**What the task asks:** Identify, in the records below, every line where the string "bond" appears, and copy each such line.
○ ○ ○ ○ ○
[DFT-LDA] C12H4I4O2S4 (P-1, no. 2), external pressure of 4 GPa: calculated band gap = 0.00 eV
[GGA-PBEsol] Mg5Cu (P4/mmm, no. 123): ΔH_f = -0.01 eV per atom
[vdW-DF2] In2CuCo2 (I4/mmm, no. 139), -2.4% strain applied along the [100] axis: magnetic moment per atom = 0.55 Bohr magnetons per atom
[rev-vdW-DF2] MnPb2Te4 (R-3m, no. 166): ΔH_f = -0.18 eV per atom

First-principles data

According to HSE, Zn-site Bi (BiZn) in wurtzite ZnO (defect charge of +1) has a radial distance R of the 3 nearest O atoms from Bi of 2.19 Å, a Bi–O bond-stretching stiffness for each of the 3 O atoms closest to Bi of 9.9 eV/Å², a distance between Bi and its 4th closest O neighbour of 2.24 Å and a Bi–O stretching force constant for the 4th nearest O atom of 7.3 eV/Å².
At the r²SCAN level, Mg-site Bi (BiMg) in MgO (Fm-3m, #225) (defect charge of +1) shows a radial distance R of the 6 nearest O atoms from Bi of 2.26 Å and a Bi–O bond-stretching stiffness for each of the 6 O atoms closest to Bi of 6.5 eV/Å².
○ ○ ○ ○ ○
**Answer to this problem:**
According to HSE, Zn-site Bi (BiZn) in wurtzite ZnO (defect charge of +1) has a radial distance R of the 3 nearest O atoms from Bi of 2.19 Å, a Bi–O bond-stretching stiffness for each of the 3 O atoms closest to Bi of 9.9 eV/Å², a distance between Bi and its 4th closest O neighbour of 2.24 Å and a Bi–O stretching force constant for the 4th nearest O atom of 7.3 eV/Å².
At the r²SCAN level, Mg-site Bi (BiMg) in MgO (Fm-3m, #225) (defect charge of +1) shows a radial distance R of the 6 nearest O atoms from Bi of 2.26 Å and a Bi–O bond-stretching stiffness for each of the 6 O atoms closest to Bi of 6.5 eV/Å².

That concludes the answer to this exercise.